_ACTIVITY:_
Repeat the listing below word for word, stopping after the line that contains "Al -0.054 8.08 14.02".

_RECORDS TO USE:_
--------------------------------
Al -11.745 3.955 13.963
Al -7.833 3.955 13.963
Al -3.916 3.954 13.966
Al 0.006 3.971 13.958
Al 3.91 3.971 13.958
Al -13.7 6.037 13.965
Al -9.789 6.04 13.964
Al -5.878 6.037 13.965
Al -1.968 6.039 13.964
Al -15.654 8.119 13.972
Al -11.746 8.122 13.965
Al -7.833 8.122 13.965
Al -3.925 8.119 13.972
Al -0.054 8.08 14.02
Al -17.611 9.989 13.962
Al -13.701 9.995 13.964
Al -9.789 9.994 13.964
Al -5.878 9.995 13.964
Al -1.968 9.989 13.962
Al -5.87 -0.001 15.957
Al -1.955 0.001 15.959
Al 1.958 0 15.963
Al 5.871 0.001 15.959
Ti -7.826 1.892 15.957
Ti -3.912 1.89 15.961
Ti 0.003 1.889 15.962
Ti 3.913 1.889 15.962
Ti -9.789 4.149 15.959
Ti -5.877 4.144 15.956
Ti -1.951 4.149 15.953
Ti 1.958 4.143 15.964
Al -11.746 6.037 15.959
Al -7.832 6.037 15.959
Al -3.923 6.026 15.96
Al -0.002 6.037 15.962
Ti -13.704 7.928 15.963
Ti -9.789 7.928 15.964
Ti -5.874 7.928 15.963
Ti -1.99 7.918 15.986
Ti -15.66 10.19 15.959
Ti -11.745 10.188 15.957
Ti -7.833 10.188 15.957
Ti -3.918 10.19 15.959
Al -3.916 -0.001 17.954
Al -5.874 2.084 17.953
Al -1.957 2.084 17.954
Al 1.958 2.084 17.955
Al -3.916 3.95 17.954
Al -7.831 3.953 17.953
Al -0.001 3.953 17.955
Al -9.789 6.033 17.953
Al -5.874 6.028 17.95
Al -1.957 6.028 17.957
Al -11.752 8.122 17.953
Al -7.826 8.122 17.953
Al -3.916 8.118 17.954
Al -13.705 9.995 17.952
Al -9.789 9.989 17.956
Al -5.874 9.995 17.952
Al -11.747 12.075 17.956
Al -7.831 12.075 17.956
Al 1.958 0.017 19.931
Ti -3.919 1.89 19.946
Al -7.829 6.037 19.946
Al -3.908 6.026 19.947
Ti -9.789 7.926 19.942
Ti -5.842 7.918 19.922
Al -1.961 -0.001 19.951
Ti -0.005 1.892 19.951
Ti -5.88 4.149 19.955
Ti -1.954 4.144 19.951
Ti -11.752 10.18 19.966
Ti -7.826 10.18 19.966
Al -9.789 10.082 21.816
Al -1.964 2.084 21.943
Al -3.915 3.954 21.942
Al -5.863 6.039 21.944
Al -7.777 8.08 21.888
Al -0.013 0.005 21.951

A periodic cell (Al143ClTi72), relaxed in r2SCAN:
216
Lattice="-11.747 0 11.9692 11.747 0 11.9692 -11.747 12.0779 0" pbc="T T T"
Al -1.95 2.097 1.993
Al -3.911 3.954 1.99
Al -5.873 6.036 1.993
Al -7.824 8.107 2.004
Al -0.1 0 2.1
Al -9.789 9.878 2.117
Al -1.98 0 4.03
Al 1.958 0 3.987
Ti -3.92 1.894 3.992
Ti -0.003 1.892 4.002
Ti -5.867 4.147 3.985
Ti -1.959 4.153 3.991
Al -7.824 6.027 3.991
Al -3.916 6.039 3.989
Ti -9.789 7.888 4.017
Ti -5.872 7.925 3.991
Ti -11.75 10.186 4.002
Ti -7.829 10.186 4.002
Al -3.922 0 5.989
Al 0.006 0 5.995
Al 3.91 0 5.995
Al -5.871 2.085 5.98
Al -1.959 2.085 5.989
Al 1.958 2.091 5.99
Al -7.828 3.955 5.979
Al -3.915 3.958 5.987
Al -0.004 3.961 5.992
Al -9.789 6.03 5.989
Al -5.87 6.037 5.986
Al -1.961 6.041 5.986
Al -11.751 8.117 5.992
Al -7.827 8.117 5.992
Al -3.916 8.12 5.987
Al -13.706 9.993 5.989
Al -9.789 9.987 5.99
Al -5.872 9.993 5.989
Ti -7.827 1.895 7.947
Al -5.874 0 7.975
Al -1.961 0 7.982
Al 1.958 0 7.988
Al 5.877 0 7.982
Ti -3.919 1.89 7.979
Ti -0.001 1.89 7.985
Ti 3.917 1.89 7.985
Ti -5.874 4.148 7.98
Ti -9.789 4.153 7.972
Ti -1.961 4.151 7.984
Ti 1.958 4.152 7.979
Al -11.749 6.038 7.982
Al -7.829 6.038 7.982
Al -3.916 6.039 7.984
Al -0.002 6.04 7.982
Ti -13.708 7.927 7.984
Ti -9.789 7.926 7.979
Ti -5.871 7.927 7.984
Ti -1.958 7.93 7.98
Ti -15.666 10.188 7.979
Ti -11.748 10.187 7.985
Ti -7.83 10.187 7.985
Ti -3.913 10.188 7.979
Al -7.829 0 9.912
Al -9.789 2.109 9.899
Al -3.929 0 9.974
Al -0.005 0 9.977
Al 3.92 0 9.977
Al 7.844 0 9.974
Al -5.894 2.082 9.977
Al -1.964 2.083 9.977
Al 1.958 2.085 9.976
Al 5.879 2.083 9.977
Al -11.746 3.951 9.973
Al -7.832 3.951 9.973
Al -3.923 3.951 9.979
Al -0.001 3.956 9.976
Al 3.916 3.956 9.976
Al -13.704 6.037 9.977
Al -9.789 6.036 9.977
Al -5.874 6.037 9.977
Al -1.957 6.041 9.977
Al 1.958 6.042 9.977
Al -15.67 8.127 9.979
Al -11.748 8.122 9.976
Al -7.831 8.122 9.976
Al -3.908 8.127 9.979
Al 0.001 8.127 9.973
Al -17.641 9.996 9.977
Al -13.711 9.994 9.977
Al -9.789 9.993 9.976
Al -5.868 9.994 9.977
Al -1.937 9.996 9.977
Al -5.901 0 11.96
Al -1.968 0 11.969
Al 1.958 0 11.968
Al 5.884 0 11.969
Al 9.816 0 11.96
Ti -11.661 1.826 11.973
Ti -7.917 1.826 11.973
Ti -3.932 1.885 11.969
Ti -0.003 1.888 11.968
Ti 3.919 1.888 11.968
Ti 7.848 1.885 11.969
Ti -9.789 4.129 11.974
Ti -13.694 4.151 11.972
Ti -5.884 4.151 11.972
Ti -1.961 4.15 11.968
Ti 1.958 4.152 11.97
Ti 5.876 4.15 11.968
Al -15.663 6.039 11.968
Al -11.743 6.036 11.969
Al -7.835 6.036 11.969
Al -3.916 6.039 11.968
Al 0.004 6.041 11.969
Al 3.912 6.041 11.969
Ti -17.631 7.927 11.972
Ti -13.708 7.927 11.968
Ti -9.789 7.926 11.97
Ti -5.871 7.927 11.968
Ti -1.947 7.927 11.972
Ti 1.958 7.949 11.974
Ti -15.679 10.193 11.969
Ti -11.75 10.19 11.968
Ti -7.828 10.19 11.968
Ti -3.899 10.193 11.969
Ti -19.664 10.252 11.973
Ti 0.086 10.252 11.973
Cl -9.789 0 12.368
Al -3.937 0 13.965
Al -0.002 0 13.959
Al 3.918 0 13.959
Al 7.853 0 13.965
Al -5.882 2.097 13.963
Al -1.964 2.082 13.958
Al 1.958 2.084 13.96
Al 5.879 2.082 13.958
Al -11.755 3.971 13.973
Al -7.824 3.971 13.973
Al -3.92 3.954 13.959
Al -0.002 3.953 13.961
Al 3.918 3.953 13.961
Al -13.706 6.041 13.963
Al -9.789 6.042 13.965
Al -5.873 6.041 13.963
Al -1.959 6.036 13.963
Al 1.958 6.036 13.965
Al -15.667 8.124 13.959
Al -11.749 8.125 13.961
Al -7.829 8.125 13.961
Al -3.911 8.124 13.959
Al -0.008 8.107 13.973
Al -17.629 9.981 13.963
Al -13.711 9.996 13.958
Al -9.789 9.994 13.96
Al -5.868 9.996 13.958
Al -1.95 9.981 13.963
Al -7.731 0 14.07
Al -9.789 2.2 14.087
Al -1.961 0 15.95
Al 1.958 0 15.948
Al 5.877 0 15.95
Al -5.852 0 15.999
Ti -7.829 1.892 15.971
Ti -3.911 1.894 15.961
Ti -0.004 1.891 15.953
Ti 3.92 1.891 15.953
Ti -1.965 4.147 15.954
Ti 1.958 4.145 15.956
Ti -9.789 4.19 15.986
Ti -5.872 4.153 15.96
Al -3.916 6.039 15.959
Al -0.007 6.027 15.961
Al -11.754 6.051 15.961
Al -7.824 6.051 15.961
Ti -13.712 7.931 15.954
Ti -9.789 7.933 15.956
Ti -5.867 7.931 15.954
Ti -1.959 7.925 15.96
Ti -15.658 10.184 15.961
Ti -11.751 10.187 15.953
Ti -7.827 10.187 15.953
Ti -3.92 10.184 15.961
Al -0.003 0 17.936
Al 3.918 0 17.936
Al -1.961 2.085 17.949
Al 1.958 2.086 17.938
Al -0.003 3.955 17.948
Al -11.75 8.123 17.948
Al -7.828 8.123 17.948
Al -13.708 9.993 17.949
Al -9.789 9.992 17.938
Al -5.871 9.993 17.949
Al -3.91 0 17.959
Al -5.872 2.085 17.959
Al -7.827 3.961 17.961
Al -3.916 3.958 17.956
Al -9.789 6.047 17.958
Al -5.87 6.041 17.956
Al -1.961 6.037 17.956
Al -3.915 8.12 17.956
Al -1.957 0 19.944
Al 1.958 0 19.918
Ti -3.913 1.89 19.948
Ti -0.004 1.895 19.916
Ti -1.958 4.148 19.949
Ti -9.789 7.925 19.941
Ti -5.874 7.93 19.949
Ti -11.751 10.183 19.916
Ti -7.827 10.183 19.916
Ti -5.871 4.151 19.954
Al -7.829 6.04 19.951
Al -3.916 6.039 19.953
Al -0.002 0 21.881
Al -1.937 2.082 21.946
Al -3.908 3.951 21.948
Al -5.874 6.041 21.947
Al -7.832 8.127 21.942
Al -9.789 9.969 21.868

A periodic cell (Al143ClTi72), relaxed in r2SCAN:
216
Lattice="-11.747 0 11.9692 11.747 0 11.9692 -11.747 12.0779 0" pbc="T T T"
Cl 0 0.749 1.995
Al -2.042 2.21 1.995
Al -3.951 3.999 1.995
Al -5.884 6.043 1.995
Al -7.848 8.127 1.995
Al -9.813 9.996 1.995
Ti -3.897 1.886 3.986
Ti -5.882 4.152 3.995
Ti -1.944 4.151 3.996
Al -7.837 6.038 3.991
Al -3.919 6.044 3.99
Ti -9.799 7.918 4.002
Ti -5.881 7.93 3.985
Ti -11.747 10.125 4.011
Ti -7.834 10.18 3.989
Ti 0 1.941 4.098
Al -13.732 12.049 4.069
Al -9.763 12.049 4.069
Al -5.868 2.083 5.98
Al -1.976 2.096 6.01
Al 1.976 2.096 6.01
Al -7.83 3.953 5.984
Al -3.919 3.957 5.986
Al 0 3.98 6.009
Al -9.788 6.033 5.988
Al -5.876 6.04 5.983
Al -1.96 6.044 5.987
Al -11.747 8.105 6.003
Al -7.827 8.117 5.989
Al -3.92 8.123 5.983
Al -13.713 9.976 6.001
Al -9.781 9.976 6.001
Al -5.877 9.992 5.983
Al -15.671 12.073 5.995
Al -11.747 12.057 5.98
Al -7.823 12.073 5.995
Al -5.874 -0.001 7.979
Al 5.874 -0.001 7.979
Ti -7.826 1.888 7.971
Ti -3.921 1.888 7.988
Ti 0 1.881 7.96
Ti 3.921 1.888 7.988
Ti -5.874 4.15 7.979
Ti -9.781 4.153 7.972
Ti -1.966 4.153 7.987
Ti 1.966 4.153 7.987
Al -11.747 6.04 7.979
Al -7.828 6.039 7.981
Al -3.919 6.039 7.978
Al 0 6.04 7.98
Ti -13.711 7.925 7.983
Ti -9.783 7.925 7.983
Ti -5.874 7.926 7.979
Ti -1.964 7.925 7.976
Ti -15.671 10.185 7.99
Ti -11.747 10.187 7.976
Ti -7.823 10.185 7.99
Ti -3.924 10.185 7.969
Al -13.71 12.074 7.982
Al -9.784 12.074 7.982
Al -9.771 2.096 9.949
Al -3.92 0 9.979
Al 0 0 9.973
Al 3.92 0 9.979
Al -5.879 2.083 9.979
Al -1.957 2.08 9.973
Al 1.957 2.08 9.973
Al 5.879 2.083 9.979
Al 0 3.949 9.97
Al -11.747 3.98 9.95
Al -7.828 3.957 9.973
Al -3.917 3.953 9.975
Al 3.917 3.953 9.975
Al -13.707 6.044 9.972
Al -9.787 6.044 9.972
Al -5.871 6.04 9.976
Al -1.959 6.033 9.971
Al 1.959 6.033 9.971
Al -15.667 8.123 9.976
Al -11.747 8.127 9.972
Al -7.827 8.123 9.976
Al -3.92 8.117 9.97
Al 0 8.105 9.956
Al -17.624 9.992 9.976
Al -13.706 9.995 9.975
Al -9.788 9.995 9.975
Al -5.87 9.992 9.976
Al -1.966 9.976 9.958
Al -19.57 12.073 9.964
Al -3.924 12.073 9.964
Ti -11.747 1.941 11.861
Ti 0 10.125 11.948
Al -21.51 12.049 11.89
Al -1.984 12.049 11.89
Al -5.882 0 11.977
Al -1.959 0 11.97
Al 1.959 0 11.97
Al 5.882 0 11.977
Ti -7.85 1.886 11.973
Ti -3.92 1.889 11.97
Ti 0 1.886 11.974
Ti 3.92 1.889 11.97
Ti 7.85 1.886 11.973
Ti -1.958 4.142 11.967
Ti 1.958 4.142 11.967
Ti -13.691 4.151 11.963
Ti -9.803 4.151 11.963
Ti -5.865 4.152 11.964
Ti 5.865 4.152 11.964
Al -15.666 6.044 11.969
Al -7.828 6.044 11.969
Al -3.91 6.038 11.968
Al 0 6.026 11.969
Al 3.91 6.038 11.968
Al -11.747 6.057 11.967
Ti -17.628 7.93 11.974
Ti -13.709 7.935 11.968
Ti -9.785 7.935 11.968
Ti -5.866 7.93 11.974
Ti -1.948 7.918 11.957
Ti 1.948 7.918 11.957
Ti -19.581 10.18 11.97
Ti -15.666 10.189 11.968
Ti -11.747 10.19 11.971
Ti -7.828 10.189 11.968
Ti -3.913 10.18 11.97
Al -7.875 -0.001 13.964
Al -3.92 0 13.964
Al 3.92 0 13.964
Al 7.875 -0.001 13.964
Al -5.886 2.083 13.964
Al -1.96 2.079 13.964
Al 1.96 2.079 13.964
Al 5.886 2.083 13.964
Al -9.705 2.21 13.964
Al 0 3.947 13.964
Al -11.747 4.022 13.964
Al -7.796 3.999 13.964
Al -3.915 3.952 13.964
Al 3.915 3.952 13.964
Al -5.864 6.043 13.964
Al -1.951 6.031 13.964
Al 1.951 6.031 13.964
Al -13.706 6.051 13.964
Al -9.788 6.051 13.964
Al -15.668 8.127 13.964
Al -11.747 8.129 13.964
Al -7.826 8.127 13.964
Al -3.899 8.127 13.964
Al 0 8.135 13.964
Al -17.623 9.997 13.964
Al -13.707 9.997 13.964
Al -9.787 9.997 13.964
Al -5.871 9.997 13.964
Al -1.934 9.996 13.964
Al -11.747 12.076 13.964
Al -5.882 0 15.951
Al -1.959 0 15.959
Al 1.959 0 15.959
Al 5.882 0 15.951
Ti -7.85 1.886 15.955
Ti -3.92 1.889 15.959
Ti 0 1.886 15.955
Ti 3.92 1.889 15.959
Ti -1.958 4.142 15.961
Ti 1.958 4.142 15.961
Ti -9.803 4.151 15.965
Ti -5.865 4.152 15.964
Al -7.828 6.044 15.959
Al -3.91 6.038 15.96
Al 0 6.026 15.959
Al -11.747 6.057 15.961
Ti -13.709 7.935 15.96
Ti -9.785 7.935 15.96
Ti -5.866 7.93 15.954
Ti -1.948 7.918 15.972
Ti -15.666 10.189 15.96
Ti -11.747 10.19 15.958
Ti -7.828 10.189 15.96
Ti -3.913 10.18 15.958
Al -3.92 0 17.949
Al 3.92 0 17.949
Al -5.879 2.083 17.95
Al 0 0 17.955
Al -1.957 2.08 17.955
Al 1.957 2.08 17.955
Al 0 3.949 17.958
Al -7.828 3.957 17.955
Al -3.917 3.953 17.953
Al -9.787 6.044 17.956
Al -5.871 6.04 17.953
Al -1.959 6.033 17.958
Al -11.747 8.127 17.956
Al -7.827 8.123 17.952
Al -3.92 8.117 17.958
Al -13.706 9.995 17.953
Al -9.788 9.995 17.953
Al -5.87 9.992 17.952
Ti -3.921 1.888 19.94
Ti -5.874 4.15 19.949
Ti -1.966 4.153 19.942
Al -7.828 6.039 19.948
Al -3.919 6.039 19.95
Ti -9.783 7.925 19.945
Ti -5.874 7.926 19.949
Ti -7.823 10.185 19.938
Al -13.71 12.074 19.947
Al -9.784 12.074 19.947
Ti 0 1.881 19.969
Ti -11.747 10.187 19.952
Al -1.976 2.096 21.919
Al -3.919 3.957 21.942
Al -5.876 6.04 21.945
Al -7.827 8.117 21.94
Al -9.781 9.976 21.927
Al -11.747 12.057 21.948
--------------------------------
_FINISHED TASK:_
Al -11.745 3.955 13.963
Al -7.833 3.955 13.963
Al -3.916 3.954 13.966
Al 0.006 3.971 13.958
Al 3.91 3.971 13.958
Al -13.7 6.037 13.965
Al -9.789 6.04 13.964
Al -5.878 6.037 13.965
Al -1.968 6.039 13.964
Al -15.654 8.119 13.972
Al -11.746 8.122 13.965
Al -7.833 8.122 13.965
Al -3.925 8.119 13.972
Al -0.054 8.08 14.02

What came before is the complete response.